Give back, word for word, every line from the one containing "O 3.155 9.162 5.919" to the end of the listing, and nothing more.
───── Task data ─────
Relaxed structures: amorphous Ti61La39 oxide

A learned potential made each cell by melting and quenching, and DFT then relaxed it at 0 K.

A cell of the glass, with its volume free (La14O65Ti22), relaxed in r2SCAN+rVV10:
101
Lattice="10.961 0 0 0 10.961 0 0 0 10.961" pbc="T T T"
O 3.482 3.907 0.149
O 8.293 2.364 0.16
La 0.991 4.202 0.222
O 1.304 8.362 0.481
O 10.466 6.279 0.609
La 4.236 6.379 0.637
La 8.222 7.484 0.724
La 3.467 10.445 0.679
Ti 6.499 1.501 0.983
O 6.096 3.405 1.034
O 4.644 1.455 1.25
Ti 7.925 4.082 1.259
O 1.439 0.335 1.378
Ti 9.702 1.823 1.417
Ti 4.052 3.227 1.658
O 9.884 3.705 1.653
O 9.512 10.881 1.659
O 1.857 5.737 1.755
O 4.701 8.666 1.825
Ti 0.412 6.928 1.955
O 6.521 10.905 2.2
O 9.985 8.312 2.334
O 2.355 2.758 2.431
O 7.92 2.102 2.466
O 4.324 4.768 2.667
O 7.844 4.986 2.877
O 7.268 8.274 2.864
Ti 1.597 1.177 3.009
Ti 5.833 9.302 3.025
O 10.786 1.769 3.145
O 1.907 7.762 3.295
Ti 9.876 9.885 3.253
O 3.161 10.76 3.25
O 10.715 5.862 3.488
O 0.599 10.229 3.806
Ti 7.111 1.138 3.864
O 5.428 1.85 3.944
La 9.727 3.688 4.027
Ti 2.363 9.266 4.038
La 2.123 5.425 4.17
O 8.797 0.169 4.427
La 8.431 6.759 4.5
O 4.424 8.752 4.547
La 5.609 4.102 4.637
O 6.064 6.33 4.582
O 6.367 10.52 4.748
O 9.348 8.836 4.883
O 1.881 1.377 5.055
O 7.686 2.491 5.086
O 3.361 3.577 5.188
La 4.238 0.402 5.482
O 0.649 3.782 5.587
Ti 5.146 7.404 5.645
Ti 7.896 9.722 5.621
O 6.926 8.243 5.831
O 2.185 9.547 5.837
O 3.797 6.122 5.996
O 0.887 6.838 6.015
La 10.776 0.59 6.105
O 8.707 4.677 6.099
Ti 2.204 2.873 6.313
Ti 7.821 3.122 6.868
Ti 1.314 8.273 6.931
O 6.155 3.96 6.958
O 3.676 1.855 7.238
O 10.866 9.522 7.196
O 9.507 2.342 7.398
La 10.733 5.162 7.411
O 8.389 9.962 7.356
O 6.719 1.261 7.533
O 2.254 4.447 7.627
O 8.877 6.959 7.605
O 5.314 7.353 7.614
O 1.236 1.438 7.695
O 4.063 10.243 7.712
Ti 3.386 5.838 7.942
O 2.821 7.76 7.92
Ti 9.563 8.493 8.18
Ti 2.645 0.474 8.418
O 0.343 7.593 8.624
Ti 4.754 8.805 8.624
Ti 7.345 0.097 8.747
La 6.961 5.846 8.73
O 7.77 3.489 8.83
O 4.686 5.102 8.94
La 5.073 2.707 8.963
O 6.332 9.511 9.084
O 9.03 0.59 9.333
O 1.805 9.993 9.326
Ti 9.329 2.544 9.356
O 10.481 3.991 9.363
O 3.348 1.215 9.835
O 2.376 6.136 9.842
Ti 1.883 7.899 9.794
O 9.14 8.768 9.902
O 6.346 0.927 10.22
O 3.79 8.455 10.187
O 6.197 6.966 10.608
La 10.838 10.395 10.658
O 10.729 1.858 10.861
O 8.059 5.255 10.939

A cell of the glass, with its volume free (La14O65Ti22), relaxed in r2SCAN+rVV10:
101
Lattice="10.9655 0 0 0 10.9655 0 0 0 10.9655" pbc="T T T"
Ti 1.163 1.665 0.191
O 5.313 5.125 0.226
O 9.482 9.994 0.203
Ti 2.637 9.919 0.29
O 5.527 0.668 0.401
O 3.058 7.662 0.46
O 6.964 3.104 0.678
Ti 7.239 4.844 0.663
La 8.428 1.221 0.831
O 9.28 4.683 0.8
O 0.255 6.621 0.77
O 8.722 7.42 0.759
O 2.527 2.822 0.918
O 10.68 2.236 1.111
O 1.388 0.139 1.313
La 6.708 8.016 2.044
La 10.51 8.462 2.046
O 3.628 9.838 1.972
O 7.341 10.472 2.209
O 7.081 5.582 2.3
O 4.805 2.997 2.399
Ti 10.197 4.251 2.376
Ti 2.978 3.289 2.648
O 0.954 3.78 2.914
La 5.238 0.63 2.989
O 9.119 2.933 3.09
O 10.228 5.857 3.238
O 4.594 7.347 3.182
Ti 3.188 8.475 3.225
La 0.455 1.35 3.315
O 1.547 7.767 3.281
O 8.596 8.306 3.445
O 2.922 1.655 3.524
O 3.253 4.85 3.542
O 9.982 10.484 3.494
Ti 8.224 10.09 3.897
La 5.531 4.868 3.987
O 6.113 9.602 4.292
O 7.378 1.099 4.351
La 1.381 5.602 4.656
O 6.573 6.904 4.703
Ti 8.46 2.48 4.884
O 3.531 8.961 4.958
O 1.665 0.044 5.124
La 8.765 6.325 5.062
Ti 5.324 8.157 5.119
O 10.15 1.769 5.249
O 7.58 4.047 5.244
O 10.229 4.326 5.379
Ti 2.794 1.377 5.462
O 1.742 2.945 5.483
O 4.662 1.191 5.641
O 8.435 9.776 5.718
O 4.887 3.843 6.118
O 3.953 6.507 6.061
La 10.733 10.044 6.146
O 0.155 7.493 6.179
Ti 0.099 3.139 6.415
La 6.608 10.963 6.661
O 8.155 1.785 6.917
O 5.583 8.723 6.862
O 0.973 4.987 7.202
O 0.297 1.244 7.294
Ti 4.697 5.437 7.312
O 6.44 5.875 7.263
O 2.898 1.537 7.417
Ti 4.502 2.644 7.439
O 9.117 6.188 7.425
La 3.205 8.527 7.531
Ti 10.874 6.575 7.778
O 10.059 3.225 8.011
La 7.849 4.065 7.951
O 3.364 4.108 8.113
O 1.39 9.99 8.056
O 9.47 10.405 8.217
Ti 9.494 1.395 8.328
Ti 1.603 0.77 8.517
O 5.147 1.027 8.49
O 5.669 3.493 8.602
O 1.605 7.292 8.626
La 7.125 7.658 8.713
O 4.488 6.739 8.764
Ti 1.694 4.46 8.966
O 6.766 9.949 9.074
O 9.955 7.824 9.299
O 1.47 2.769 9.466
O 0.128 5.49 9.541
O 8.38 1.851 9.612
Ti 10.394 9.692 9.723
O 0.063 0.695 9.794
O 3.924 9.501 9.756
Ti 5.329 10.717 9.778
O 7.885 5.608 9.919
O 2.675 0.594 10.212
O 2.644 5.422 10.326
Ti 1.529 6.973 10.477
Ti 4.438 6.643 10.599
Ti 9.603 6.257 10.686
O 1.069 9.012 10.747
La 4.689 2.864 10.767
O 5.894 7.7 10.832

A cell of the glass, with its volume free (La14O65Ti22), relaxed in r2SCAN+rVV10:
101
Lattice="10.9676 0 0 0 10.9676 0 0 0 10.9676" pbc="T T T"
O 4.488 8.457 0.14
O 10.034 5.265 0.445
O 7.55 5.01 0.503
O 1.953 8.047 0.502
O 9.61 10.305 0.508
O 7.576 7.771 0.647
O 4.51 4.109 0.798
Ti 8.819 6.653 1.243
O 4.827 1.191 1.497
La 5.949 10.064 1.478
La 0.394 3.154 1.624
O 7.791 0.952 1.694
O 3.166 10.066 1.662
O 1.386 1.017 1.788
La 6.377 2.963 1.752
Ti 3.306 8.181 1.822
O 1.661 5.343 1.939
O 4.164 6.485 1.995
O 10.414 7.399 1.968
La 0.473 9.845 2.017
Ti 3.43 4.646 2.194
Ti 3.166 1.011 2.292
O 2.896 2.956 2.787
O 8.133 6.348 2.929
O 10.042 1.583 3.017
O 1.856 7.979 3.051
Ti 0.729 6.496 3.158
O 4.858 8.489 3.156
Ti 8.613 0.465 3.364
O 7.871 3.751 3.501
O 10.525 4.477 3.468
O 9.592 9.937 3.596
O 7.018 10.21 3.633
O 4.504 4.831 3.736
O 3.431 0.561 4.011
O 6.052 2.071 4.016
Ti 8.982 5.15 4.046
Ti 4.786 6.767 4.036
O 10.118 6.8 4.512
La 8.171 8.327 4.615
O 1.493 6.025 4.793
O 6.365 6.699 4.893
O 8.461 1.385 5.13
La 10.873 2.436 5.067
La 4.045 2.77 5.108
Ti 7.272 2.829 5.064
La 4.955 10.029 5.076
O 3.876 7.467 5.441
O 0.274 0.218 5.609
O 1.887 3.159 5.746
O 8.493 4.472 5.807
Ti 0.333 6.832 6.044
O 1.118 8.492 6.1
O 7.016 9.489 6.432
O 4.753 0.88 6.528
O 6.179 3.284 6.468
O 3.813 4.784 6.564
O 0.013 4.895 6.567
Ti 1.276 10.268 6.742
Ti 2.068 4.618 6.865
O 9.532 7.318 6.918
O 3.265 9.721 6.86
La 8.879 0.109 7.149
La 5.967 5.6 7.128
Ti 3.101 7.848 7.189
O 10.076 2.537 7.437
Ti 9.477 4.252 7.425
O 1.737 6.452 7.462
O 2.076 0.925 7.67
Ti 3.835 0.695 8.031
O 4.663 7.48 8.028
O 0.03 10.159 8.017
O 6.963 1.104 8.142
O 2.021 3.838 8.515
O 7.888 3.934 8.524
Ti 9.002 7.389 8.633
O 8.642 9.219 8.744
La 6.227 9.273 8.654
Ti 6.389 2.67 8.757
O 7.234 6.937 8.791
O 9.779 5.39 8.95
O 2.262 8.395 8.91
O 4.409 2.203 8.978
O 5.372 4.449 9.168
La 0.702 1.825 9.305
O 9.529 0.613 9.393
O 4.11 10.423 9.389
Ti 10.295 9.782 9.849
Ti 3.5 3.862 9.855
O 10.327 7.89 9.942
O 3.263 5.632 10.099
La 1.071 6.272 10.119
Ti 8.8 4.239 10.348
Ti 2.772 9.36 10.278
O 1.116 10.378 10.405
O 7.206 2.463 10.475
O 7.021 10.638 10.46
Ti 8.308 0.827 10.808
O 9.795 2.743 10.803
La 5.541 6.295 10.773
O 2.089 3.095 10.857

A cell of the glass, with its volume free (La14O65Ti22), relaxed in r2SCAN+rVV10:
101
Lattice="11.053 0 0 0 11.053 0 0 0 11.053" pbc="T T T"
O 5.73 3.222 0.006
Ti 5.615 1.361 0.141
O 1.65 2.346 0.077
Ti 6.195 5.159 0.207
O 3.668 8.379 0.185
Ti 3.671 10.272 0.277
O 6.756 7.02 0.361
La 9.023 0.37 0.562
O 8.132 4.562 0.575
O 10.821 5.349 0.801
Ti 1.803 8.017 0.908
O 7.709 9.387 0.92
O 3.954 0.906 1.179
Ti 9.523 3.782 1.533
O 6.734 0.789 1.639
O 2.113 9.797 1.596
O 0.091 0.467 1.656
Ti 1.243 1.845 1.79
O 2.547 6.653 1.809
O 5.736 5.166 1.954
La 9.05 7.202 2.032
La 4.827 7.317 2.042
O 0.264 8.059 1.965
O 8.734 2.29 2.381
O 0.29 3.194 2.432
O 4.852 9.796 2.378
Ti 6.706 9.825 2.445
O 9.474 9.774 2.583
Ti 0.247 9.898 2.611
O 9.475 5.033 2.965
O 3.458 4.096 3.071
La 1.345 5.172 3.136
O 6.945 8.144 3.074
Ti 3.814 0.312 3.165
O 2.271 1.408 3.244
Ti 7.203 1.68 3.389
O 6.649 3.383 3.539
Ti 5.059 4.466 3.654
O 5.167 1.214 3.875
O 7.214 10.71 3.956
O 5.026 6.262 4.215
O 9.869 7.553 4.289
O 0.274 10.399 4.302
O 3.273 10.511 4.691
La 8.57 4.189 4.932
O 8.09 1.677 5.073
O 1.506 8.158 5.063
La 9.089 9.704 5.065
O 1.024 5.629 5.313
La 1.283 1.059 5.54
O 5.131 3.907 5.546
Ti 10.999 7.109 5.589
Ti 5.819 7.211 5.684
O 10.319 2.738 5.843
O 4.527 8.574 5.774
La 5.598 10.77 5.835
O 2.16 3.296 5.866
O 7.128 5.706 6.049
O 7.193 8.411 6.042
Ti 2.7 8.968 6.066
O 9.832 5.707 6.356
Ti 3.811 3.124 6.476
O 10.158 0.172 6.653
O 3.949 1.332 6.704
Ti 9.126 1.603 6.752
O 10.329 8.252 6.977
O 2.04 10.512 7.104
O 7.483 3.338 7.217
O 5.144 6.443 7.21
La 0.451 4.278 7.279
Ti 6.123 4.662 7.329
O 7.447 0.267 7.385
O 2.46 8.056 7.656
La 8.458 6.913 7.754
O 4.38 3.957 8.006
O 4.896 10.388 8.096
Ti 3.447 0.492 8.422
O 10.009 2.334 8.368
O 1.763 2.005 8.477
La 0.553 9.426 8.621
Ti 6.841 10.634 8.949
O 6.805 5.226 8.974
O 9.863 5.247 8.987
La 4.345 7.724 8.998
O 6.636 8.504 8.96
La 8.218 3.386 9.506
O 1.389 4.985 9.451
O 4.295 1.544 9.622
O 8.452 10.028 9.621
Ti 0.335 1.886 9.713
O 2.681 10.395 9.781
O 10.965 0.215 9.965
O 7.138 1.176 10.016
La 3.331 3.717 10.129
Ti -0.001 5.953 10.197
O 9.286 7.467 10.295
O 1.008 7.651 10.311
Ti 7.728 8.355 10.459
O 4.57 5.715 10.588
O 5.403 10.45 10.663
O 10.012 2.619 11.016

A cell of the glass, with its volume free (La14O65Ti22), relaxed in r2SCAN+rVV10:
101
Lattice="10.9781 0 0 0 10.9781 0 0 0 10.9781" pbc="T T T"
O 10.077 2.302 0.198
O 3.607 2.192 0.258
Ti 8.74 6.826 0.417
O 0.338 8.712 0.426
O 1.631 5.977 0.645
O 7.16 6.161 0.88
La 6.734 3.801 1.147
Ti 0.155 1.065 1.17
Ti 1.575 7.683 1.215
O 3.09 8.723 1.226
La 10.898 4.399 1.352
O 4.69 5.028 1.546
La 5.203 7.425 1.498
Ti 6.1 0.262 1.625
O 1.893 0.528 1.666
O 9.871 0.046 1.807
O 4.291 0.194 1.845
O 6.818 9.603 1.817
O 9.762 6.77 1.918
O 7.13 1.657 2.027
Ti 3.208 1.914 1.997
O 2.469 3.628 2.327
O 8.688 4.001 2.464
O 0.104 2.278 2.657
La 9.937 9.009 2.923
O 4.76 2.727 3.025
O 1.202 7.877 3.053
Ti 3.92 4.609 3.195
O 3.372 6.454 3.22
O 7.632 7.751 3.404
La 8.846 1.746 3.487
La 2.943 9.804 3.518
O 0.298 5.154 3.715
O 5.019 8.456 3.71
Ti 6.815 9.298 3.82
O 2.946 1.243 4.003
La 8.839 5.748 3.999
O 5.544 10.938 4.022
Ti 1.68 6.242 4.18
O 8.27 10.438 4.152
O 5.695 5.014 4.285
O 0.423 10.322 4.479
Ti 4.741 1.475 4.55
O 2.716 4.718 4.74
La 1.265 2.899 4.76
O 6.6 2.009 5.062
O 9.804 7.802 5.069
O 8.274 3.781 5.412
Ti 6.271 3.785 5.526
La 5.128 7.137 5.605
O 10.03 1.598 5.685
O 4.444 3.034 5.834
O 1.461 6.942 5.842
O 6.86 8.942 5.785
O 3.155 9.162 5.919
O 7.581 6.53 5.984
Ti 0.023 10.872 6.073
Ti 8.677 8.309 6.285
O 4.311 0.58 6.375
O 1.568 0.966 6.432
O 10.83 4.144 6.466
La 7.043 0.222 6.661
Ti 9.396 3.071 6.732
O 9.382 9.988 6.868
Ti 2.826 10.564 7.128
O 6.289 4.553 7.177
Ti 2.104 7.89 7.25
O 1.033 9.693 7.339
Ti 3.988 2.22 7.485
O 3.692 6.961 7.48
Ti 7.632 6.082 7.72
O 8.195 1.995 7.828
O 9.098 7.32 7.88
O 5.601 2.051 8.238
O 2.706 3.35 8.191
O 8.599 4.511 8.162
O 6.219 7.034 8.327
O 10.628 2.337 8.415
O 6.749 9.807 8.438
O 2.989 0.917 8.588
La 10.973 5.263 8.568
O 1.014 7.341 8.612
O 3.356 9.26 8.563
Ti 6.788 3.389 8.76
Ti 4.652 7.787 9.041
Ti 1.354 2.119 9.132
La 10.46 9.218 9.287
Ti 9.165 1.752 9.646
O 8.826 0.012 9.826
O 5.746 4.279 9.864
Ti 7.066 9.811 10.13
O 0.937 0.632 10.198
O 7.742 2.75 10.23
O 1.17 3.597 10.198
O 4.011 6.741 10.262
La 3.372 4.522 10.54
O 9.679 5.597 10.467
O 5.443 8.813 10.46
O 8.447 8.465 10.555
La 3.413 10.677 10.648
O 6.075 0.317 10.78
─────
Task response >>
O 3.155 9.162 5.919
O 7.581 6.53 5.984
Ti 0.023 10.872 6.073
Ti 8.677 8.309 6.285
O 4.311 0.58 6.375
O 1.568 0.966 6.432
O 10.83 4.144 6.466
La 7.043 0.222 6.661
Ti 9.396 3.071 6.732
O 9.382 9.988 6.868
Ti 2.826 10.564 7.128
O 6.289 4.553 7.177
Ti 2.104 7.89 7.25
O 1.033 9.693 7.339
Ti 3.988 2.22 7.485
O 3.692 6.961 7.48
Ti 7.632 6.082 7.72
O 8.195 1.995 7.828
O 9.098 7.32 7.88
O 5.601 2.051 8.238
O 2.706 3.35 8.191
O 8.599 4.511 8.162
O 6.219 7.034 8.327
O 10.628 2.337 8.415
O 6.749 9.807 8.438
O 2.989 0.917 8.588
La 10.973 5.263 8.568
O 1.014 7.341 8.612
O 3.356 9.26 8.563
Ti 6.788 3.389 8.76
Ti 4.652 7.787 9.041
Ti 1.354 2.119 9.132
La 10.46 9.218 9.287
Ti 9.165 1.752 9.646
O 8.826 0.012 9.826
O 5.746 4.279 9.864
Ti 7.066 9.811 10.13
O 0.937 0.632 10.198
O 7.742 2.75 10.23
O 1.17 3.597 10.198
O 4.011 6.741 10.262
La 3.372 4.522 10.54
O 9.679 5.597 10.467
O 5.443 8.813 10.46
O 8.447 8.465 10.555
La 3.413 10.677 10.648
O 6.075 0.317 10.78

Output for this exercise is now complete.